• [Exercise]: Report all lines of the data below that hold the word "PBEsol".

● ● ●

DFT results

According to DD-r2SCAN, As on Hf's site in monoclinic HfO2 [P21/c] (net spin 0 μB at charge +1 and 1 μB at charge 0) (remark: one charge is never the lowest (negative U); such values missed their lab check) has an E(q = +1, Req of q = 0) − E(q = +1, Req of q = +1) of 2.18 eV, a S (q = +1, from the q = 0 geometry) of 53, an energy of the effective phonon mode at charge +1, 1D configuration coordinate for the +1/0 transition of 38 meV, an E(q = 0, Req of q = +1) − E(q = 0, Req of q = 0) of 2.41 eV, a S (q = 0, from the q = +1 geometry) of 83 and an energy of the effective phonon mode at charge 0, 1D configuration coordinate for the +1/0 transition of 27 meV.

compound  symmetry  system  theory  result
Lu2AlSi2  Immm, #71  using the Hf2AlSi2 cell parameters  r²SCAN  room-temperature resistivity 14.0 μΩ cm
AlLaZnIn2  I-4m2  -  GGA-PBEsol  E_f -0.31 eV/atom
Pb2HgS2Se  P1, #1  -  GGA-PBEsol  maximum zone-centre vibrational frequency of the computational cell 252.5 cm^-1
SnSi5  I-4m2, #119  -  TASK  CBM effective mass 0.29 m_e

● ● ●

• [Response below]:
AlLaZnIn2  I-4m2  -  GGA-PBEsol  E_f -0.31 eV/atom
Pb2HgS2Se  P1, #1  -  GGA-PBEsol  maximum zone-centre vibrational frequency of the computational cell 252.5 cm^-1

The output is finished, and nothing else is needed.